* [Task statement] Everything in the listing below from the line containing "Ag -5.971 -11.134 1.284" through the line containing "Ag -5.985 -11.007 1.358" must be repeated exactly; the remaining lines are not wanted.

Records for this task Start Marker

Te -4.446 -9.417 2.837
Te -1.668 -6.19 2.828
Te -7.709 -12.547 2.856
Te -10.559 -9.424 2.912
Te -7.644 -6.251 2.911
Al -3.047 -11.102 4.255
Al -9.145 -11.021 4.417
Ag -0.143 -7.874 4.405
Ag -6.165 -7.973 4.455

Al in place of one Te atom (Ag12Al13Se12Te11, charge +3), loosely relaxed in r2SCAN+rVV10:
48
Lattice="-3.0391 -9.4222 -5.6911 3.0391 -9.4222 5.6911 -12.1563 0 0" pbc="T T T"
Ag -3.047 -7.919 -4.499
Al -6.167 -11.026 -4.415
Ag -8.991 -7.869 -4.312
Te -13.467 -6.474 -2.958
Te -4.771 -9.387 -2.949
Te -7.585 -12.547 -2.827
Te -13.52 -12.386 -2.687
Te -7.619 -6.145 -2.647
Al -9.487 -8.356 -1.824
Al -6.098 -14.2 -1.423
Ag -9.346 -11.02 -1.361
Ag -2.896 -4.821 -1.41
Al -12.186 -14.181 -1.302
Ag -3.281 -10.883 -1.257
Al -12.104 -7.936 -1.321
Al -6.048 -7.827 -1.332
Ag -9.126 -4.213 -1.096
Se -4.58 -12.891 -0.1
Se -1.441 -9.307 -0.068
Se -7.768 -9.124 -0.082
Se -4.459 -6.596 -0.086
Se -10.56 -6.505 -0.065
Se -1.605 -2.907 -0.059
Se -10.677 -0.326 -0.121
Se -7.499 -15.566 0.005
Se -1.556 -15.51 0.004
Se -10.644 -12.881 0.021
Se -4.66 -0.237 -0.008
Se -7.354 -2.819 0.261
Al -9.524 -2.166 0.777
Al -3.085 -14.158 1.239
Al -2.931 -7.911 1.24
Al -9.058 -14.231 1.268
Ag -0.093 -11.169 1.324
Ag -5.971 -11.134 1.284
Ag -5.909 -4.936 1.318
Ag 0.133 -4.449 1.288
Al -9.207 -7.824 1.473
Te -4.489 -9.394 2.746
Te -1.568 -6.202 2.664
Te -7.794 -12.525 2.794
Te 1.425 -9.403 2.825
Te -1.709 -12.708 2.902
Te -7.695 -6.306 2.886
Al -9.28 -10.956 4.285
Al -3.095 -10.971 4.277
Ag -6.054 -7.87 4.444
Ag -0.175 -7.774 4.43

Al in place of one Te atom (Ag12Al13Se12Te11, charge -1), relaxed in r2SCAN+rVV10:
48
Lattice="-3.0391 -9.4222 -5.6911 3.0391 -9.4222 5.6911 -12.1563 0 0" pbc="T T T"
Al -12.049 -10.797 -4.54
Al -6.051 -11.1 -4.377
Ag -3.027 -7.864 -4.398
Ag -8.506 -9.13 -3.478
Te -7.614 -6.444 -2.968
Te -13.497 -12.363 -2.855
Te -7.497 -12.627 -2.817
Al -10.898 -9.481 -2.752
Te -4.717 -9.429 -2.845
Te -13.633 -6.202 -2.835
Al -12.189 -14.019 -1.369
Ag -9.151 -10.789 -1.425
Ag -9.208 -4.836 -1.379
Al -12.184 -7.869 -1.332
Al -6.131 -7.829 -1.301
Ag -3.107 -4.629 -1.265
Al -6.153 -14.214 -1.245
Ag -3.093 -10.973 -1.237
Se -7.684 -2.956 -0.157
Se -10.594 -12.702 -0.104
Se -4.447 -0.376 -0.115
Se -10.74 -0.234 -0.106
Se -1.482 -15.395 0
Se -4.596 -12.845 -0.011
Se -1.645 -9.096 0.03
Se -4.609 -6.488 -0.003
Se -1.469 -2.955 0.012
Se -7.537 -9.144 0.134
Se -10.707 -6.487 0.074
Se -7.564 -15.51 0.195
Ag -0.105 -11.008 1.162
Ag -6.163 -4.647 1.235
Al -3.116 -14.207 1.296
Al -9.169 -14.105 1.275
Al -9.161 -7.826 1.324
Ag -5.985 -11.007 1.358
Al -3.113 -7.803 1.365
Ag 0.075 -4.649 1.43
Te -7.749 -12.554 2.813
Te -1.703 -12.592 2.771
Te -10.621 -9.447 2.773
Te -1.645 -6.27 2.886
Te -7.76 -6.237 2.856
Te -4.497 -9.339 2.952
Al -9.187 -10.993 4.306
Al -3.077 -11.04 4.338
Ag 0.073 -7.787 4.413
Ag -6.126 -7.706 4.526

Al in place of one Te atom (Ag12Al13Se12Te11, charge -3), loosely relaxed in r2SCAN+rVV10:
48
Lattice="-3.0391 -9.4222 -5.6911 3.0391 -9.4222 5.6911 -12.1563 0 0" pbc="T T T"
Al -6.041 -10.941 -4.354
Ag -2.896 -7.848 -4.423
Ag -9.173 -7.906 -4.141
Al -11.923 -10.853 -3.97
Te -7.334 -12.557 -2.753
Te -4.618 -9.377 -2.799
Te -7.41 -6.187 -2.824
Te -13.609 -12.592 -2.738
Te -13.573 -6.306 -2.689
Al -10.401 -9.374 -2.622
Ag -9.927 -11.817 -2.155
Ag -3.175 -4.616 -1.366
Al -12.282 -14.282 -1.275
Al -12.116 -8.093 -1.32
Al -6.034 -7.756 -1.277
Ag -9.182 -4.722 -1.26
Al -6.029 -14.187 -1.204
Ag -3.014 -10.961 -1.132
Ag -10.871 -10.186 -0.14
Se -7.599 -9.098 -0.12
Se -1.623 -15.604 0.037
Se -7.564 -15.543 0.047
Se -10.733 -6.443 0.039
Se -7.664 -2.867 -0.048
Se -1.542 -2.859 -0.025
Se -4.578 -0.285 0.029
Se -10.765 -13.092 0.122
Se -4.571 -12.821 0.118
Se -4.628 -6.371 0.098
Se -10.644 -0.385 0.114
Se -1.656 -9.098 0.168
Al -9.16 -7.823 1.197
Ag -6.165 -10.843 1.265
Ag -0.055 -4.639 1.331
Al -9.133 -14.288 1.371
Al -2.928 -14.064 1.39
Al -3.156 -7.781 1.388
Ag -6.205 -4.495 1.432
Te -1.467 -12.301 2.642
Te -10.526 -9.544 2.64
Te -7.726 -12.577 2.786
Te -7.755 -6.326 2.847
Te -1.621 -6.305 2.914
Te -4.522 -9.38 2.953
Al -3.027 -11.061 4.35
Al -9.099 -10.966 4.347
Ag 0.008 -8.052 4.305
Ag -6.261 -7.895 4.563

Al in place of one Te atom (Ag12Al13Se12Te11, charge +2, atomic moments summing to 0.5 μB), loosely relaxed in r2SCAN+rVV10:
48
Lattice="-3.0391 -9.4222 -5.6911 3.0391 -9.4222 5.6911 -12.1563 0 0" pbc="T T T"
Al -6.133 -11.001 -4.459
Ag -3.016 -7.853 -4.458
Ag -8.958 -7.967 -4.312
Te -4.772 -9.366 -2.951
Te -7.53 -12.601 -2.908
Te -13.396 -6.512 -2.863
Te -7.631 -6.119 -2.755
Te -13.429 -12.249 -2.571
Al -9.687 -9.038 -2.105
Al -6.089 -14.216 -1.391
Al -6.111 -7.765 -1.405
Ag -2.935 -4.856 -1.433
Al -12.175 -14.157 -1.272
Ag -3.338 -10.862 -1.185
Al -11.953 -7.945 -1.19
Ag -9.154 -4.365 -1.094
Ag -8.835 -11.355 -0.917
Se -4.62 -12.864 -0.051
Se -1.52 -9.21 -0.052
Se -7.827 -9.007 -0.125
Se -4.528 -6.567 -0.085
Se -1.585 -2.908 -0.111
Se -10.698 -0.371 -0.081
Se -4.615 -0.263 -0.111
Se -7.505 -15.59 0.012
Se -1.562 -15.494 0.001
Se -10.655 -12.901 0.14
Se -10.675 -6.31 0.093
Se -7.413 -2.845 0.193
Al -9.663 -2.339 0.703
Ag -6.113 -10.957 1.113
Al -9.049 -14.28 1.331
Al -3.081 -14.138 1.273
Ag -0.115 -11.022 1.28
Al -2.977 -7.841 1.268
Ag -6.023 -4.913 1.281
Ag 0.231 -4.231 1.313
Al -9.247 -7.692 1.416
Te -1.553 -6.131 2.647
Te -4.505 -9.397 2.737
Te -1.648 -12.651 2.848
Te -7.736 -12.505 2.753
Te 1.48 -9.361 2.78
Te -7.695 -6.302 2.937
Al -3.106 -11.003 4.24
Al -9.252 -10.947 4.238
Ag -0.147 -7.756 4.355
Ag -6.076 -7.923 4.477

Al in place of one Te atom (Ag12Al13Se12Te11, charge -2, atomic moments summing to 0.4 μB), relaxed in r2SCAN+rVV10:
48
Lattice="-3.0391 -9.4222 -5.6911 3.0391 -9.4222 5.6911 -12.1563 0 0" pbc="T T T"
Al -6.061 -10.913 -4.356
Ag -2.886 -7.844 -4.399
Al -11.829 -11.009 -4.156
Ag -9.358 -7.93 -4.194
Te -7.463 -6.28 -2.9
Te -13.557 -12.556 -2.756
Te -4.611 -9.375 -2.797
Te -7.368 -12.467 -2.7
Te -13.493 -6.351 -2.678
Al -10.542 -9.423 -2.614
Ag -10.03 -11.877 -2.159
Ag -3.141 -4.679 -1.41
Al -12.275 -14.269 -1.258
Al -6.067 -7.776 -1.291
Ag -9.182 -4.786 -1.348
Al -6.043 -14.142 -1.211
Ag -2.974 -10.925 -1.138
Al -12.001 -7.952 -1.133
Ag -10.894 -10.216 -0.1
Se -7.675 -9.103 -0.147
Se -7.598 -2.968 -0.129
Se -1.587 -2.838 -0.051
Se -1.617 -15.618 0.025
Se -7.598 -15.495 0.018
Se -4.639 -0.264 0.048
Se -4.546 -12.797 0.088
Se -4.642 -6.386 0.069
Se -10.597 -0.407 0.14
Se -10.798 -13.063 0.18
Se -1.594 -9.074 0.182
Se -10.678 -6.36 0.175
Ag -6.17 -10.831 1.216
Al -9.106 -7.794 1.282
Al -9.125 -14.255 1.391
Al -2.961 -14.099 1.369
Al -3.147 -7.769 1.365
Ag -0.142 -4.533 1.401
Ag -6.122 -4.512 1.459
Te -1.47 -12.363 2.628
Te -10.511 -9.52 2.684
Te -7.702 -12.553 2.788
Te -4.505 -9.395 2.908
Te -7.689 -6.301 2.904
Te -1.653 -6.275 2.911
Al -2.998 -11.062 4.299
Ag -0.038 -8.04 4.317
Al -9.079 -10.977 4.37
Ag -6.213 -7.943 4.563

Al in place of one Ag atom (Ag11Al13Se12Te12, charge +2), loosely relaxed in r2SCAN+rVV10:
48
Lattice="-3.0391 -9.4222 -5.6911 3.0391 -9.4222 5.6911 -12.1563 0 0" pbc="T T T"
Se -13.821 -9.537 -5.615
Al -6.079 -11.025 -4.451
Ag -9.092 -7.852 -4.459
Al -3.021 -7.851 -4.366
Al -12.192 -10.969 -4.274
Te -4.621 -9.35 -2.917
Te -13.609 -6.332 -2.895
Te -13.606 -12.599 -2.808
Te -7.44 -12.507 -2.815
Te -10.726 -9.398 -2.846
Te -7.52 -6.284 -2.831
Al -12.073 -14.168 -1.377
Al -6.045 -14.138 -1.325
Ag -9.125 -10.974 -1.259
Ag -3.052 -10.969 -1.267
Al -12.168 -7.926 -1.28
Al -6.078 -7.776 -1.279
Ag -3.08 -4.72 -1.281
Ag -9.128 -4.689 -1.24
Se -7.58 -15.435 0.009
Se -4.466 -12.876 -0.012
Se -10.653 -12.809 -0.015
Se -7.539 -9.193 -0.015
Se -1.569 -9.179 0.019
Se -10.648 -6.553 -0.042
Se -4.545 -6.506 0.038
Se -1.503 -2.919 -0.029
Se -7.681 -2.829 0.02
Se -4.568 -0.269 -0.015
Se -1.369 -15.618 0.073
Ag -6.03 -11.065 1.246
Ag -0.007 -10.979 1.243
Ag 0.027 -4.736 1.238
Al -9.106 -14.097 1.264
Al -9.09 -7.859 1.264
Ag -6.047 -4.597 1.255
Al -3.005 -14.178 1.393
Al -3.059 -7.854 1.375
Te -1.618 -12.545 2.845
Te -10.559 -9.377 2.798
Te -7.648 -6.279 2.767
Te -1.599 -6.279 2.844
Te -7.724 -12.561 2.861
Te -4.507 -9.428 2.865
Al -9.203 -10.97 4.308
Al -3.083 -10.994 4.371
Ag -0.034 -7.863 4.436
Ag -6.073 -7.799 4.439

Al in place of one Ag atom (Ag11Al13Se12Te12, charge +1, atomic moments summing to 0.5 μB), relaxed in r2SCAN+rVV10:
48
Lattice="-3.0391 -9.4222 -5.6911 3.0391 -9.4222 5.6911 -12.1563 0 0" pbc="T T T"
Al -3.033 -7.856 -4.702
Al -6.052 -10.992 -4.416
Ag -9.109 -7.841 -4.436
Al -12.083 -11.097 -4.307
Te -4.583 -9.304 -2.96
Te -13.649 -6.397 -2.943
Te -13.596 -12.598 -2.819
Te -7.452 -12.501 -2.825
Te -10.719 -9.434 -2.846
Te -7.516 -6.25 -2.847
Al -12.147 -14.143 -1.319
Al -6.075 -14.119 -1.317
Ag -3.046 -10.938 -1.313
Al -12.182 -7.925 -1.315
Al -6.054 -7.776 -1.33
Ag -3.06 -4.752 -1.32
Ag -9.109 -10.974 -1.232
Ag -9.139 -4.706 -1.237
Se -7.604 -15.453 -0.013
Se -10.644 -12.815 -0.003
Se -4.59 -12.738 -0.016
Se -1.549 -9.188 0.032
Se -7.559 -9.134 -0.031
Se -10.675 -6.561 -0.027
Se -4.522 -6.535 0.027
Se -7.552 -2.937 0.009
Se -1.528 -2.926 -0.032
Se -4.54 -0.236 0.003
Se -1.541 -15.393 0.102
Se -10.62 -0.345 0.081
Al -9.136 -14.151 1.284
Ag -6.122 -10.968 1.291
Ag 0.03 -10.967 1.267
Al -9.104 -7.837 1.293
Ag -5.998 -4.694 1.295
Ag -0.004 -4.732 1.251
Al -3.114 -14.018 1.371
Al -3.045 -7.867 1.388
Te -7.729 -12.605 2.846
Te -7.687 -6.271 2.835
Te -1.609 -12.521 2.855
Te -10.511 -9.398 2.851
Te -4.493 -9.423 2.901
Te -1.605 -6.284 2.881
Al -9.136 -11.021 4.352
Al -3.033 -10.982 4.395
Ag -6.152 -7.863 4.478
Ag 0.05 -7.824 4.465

Records for this task End Marker

* [Response to the exercise]
Ag -5.971 -11.134 1.284
Ag -5.909 -4.936 1.318
Ag 0.133 -4.449 1.288
Al -9.207 -7.824 1.473
Te -4.489 -9.394 2.746
Te -1.568 -6.202 2.664
Te -7.794 -12.525 2.794
Te 1.425 -9.403 2.825
Te -1.709 -12.708 2.902
Te -7.695 -6.306 2.886
Al -9.28 -10.956 4.285
Al -3.095 -10.971 4.277
Ag -6.054 -7.87 4.444
Ag -0.175 -7.774 4.43

Al in place of one Te atom (Ag12Al13Se12Te11, charge -1), relaxed in r2SCAN+rVV10:
48
Lattice="-3.0391 -9.4222 -5.6911 3.0391 -9.4222 5.6911 -12.1563 0 0" pbc="T T T"
Al -12.049 -10.797 -4.54
Al -6.051 -11.1 -4.377
Ag -3.027 -7.864 -4.398
Ag -8.506 -9.13 -3.478
Te -7.614 -6.444 -2.968
Te -13.497 -12.363 -2.855
Te -7.497 -12.627 -2.817
Al -10.898 -9.481 -2.752
Te -4.717 -9.429 -2.845
Te -13.633 -6.202 -2.835
Al -12.189 -14.019 -1.369
Ag -9.151 -10.789 -1.425
Ag -9.208 -4.836 -1.379
Al -12.184 -7.869 -1.332
Al -6.131 -7.829 -1.301
Ag -3.107 -4.629 -1.265
Al -6.153 -14.214 -1.245
Ag -3.093 -10.973 -1.237
Se -7.684 -2.956 -0.157
Se -10.594 -12.702 -0.104
Se -4.447 -0.376 -0.115
Se -10.74 -0.234 -0.106
Se -1.482 -15.395 0
Se -4.596 -12.845 -0.011
Se -1.645 -9.096 0.03
Se -4.609 -6.488 -0.003
Se -1.469 -2.955 0.012
Se -7.537 -9.144 0.134
Se -10.707 -6.487 0.074
Se -7.564 -15.51 0.195
Ag -0.105 -11.008 1.162
Ag -6.163 -4.647 1.235
Al -3.116 -14.207 1.296
Al -9.169 -14.105 1.275
Al -9.161 -7.826 1.324
Ag -5.985 -11.007 1.358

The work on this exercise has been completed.